■ What you will do
Your answer must consist of exactly the lines below, starting with the line with "# Surrogate-model predictions" and going on through the line with "[ML-RPBE] trigonal Ru₃Al₂Ge", and nothing else.

■ Source material

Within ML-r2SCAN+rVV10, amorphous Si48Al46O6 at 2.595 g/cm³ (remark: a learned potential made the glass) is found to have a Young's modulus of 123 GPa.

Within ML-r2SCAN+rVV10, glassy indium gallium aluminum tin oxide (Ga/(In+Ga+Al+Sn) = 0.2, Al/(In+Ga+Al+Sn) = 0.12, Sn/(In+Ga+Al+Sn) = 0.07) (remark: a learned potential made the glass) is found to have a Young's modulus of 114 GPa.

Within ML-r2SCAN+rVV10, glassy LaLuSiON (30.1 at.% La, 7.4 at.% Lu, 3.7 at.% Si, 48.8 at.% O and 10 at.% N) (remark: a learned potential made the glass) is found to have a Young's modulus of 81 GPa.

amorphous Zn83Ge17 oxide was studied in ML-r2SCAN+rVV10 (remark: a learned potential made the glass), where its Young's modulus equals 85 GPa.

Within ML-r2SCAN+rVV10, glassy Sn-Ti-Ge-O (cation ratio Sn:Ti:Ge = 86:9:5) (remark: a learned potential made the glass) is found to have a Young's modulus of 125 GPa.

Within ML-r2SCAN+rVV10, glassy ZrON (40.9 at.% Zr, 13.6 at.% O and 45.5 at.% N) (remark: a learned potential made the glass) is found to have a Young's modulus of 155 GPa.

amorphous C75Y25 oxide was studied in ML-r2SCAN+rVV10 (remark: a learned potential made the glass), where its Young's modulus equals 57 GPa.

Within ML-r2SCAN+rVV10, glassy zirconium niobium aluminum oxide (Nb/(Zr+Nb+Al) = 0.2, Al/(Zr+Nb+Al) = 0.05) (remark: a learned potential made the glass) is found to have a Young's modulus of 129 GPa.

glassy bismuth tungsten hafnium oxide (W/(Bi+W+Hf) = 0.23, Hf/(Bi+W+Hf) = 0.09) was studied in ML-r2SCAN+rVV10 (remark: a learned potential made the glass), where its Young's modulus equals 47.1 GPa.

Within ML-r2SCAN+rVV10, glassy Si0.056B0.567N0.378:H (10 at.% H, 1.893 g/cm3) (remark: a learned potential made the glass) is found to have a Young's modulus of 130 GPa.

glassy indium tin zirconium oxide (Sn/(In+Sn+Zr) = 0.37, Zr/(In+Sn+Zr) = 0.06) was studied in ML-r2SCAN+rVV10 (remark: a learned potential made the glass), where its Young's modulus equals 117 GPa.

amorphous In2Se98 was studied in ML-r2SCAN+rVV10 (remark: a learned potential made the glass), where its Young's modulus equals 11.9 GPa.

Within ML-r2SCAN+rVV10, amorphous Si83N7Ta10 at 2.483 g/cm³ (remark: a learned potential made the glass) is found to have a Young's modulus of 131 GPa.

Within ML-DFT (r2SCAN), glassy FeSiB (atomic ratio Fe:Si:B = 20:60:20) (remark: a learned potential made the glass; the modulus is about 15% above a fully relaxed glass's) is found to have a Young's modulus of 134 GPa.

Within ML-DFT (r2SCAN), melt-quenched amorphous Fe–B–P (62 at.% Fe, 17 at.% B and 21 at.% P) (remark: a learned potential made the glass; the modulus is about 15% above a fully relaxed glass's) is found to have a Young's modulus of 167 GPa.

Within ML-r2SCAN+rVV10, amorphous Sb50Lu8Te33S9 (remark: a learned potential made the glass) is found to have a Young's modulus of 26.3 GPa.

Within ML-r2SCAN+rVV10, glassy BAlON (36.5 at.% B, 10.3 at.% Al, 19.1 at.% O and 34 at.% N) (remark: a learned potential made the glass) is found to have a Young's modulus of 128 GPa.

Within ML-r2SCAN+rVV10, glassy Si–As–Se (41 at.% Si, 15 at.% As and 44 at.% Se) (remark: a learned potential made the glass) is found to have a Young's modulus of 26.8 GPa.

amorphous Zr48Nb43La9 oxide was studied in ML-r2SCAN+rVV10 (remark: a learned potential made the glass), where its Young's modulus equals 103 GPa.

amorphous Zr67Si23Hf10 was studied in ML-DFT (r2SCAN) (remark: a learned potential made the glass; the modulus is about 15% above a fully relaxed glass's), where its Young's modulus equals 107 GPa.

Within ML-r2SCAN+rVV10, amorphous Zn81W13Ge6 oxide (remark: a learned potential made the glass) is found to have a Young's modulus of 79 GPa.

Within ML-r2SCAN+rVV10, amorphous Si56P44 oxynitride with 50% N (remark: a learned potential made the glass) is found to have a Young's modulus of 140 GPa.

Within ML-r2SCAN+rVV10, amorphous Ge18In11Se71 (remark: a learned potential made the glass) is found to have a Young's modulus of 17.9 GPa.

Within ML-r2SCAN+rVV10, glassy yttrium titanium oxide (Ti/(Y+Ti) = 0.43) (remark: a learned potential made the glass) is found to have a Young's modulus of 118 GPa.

==

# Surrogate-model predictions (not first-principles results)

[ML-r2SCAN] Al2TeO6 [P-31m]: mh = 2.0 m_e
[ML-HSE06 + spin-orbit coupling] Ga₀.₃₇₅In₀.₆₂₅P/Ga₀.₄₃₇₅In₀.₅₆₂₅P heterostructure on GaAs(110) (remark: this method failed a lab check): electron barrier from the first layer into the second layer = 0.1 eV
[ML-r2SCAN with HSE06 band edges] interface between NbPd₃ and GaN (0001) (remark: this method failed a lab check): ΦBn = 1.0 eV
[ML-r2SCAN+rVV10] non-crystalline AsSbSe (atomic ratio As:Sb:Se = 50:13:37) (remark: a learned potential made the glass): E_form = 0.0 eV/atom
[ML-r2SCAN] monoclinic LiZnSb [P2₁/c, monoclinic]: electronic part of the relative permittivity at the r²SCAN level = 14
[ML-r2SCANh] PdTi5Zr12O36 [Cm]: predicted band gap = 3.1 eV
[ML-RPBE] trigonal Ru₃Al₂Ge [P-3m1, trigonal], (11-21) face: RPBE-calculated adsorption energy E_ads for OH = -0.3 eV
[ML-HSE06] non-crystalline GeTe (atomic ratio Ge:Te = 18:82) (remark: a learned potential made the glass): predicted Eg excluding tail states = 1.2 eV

■ Task result
# Surrogate-model predictions (not first-principles results)

[ML-r2SCAN] Al2TeO6 [P-31m]: mh = 2.0 m_e
[ML-HSE06 + spin-orbit coupling] Ga₀.₃₇₅In₀.₆₂₅P/Ga₀.₄₃₇₅In₀.₅₆₂₅P heterostructure on GaAs(110) (remark: this method failed a lab check): electron barrier from the first layer into the second layer = 0.1 eV
[ML-r2SCAN with HSE06 band edges] interface between NbPd₃ and GaN (0001) (remark: this method failed a lab check): ΦBn = 1.0 eV
[ML-r2SCAN+rVV10] non-crystalline AsSbSe (atomic ratio As:Sb:Se = 50:13:37) (remark: a learned potential made the glass): E_form = 0.0 eV/atom
[ML-r2SCAN] monoclinic LiZnSb [P2₁/c, monoclinic]: electronic part of the relative permittivity at the r²SCAN level = 14
[ML-r2SCANh] PdTi5Zr12O36 [Cm]: predicted band gap = 3.1 eV
[ML-RPBE] trigonal Ru₃Al₂Ge [P-3m1, trigonal], (11-21) face: RPBE-calculated adsorption energy E_ads for OH = -0.3 eV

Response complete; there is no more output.